What is required: Produce as output only the lines below starting at the line with "In place of" and continuing through the line with "Estimated dopant segregation", each one exactly as written.

[Start of section]

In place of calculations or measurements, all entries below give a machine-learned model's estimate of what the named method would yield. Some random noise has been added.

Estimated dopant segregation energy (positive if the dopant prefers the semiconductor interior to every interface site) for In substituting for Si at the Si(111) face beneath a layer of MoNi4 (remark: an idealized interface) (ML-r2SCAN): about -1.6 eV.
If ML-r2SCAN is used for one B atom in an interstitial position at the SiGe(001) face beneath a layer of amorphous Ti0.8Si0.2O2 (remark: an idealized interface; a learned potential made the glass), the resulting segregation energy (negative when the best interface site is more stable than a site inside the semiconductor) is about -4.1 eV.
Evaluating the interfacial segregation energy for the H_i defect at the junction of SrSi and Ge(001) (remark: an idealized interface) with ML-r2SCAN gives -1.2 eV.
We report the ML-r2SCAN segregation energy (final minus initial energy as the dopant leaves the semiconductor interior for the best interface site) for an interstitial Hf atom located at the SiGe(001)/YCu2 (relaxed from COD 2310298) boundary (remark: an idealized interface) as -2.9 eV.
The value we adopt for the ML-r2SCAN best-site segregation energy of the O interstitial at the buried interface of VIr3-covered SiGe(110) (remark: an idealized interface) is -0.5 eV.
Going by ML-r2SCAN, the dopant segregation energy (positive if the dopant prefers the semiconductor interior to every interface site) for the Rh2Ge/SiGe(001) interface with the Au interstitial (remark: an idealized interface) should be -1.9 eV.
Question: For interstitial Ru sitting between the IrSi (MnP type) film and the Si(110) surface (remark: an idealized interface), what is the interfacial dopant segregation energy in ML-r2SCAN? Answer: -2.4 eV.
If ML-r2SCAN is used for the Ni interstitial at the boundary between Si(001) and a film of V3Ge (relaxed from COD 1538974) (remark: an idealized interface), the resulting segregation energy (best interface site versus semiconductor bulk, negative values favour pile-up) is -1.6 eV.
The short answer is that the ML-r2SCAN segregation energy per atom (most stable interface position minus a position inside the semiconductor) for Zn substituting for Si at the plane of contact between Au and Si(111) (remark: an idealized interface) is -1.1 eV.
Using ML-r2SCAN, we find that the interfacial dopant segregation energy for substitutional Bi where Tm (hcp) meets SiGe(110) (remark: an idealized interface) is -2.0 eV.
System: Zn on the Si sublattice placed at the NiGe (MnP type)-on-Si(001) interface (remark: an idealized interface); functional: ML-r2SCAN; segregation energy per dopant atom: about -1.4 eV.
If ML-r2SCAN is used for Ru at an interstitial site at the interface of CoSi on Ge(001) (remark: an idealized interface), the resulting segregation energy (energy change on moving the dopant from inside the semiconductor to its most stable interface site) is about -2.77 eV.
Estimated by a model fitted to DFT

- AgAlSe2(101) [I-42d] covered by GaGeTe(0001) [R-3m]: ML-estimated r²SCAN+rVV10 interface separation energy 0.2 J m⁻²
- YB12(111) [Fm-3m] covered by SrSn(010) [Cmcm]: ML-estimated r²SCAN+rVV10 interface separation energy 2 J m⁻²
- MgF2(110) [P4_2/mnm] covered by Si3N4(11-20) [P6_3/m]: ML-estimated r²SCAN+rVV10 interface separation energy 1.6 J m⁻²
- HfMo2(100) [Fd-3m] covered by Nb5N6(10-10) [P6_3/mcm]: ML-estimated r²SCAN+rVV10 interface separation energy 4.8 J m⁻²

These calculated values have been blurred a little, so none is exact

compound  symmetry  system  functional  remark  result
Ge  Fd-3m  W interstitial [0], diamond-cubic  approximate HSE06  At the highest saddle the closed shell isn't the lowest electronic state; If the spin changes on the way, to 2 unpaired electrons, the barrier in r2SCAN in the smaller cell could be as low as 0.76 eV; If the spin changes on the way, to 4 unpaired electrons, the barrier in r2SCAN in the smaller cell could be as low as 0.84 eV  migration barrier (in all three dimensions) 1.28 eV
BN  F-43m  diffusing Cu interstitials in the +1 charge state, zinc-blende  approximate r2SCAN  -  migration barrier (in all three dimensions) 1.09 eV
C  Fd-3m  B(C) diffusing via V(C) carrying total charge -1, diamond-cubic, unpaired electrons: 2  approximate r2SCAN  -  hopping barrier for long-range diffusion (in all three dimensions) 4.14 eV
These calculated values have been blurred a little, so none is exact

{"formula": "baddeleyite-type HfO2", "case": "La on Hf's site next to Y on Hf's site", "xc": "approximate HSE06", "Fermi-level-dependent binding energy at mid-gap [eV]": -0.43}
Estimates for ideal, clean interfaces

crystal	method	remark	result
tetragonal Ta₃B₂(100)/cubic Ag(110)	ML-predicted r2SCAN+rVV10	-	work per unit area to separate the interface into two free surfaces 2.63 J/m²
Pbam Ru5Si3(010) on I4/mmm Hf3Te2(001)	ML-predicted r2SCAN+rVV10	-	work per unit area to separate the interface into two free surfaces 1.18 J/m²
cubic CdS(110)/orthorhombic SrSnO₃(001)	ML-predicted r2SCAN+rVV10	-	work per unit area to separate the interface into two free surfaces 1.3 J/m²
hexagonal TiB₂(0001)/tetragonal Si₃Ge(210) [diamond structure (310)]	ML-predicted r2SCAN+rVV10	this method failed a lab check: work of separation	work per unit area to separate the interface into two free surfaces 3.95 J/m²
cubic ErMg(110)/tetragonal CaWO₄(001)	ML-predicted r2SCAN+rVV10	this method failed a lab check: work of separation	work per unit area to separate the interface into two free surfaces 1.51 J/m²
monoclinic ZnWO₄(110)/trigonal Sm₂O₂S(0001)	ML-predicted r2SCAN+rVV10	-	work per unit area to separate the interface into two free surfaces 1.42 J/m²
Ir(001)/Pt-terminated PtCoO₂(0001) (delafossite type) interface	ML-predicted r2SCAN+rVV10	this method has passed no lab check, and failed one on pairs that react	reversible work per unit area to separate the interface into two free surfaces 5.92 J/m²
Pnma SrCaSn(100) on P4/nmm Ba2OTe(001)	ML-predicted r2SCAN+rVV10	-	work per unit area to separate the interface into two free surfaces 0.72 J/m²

[End of section]
[Start of section]

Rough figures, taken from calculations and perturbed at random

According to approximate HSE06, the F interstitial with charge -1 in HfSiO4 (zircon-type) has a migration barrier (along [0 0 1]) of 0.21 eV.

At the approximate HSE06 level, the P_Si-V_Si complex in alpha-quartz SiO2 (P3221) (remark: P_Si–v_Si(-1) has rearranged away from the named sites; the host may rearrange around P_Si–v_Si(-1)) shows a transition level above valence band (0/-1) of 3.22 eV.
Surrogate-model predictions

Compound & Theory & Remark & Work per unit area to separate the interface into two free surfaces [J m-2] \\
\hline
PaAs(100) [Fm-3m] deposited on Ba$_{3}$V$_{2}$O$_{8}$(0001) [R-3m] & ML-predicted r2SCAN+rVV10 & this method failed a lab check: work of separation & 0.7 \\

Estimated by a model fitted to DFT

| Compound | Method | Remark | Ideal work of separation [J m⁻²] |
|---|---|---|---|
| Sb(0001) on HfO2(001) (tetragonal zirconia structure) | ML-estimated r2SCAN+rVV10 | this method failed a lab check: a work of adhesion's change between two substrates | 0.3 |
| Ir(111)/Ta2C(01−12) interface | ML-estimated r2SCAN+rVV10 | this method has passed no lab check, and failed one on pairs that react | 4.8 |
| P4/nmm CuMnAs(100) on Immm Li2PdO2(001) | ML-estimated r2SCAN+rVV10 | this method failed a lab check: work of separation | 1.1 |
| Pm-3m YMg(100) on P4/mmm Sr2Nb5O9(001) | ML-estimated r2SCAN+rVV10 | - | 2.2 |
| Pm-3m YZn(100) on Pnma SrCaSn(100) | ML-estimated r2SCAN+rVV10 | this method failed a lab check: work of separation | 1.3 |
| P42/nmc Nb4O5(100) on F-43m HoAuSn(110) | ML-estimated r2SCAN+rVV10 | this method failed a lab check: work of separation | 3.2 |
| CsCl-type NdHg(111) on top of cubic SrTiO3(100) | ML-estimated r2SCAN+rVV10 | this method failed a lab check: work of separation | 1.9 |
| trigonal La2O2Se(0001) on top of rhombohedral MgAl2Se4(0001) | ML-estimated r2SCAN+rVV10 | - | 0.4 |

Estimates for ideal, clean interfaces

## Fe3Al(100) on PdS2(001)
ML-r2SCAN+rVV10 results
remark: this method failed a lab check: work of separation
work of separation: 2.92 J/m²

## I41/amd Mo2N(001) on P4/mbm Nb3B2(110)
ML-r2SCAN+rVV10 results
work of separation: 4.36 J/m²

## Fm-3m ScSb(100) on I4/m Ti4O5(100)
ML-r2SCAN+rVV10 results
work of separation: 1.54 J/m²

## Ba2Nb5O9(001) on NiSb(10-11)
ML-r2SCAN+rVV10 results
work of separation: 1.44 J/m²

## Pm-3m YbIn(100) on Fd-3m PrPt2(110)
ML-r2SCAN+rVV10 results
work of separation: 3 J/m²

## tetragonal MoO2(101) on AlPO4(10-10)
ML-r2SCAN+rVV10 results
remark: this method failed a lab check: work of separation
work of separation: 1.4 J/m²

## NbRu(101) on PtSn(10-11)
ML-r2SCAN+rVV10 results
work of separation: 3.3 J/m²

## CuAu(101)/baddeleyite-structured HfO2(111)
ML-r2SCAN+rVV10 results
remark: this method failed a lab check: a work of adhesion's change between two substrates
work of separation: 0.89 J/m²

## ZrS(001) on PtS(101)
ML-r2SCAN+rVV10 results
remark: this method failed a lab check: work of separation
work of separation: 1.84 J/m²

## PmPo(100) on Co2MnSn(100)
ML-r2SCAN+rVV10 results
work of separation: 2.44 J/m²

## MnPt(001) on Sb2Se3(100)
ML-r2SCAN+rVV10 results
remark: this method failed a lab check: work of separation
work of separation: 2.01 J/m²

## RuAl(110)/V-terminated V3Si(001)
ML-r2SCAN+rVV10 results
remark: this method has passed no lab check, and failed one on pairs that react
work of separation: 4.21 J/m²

[End of section]
[Start of section]

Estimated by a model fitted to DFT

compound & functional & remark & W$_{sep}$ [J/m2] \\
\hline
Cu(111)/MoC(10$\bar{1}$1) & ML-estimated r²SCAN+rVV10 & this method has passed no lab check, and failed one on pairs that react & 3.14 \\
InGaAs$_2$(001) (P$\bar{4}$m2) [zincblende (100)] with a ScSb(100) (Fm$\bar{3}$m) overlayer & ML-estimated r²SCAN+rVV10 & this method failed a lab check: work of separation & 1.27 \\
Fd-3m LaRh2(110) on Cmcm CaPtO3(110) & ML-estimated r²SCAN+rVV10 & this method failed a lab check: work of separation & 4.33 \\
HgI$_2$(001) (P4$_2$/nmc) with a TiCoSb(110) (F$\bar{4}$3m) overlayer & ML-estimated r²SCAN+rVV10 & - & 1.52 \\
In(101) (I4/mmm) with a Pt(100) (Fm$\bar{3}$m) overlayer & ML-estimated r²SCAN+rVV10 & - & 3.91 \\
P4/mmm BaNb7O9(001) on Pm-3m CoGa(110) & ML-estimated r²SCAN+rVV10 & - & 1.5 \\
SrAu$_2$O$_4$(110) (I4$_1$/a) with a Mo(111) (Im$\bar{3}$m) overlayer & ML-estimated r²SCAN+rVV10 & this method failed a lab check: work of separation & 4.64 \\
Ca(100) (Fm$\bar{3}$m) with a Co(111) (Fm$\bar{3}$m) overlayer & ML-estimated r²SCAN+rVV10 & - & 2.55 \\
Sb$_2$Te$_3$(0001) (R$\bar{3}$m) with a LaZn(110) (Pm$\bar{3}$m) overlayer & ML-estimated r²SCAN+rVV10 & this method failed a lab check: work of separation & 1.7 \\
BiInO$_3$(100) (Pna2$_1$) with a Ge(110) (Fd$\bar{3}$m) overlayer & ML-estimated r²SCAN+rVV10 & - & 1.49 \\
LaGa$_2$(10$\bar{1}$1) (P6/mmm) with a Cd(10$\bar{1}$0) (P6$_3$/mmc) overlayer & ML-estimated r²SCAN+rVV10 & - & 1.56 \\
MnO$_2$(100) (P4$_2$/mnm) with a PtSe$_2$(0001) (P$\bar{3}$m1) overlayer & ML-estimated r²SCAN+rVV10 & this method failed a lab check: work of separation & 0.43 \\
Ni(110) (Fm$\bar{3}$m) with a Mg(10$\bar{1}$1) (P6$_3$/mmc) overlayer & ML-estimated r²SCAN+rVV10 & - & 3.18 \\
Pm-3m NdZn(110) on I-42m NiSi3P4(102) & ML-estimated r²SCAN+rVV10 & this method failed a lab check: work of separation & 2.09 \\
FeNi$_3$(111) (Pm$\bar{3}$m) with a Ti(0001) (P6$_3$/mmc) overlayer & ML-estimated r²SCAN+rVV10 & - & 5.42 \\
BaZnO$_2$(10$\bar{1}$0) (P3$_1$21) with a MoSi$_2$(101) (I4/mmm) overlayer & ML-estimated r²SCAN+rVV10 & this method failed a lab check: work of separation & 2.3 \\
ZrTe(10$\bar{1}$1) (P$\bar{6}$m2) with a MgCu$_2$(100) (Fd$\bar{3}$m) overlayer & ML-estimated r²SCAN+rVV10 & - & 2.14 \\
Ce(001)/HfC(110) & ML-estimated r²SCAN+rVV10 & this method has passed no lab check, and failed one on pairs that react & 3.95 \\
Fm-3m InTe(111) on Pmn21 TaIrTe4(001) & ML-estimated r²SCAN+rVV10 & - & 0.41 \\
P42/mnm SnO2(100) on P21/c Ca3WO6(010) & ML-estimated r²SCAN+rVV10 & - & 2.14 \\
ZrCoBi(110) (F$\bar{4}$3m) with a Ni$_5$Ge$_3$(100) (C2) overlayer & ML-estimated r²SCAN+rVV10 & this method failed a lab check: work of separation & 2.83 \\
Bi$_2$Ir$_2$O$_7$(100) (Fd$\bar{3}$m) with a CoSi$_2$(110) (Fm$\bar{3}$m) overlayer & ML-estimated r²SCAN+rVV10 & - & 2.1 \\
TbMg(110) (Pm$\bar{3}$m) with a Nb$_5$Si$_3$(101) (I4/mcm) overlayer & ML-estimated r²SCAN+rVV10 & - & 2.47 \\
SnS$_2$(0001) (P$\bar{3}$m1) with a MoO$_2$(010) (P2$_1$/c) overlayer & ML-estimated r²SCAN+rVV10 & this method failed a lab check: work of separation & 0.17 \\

[End of section]

Expected answer:
In place of calculations or measurements, all entries below give a machine-learned model's estimate of what the named method would yield. Some random noise has been added.

Estimated dopant segregation energy (positive if the dopant prefers the semiconductor interior to every interface site) for In substituting for Si at the Si(111) face beneath a layer of MoNi4 (remark: an idealized interface) (ML-r2SCAN): about -1.6 eV.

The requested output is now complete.